§ **To do**
Go through the data and say how many lines include the string "with"; return only the figure.

Saved data entries:
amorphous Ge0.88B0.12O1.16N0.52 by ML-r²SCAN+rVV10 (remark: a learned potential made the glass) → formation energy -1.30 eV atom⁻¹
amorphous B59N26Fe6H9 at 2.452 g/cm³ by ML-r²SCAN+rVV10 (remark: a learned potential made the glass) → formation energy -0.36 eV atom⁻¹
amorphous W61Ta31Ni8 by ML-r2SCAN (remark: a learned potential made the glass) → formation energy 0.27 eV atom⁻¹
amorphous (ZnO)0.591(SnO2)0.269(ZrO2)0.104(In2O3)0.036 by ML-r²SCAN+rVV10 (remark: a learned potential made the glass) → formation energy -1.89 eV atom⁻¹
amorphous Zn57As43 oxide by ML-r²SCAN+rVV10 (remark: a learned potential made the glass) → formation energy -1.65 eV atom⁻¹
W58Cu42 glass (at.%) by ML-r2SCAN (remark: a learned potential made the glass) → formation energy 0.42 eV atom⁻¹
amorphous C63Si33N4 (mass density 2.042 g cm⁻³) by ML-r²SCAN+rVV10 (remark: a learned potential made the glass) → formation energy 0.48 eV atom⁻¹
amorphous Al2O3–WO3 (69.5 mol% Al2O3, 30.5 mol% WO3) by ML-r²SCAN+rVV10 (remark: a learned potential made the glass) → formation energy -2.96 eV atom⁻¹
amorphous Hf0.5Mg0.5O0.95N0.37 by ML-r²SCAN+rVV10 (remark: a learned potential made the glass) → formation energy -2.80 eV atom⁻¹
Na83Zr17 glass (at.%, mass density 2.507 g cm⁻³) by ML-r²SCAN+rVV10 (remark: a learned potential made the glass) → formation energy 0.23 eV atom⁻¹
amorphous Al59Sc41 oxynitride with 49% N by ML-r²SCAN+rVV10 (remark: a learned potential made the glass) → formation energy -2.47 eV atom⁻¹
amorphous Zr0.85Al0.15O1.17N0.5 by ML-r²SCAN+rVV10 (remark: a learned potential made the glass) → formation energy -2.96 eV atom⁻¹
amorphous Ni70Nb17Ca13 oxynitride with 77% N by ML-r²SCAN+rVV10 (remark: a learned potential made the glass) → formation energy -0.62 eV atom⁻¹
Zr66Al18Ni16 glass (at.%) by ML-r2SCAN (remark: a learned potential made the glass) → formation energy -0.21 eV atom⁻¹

§ **Exercise output**
2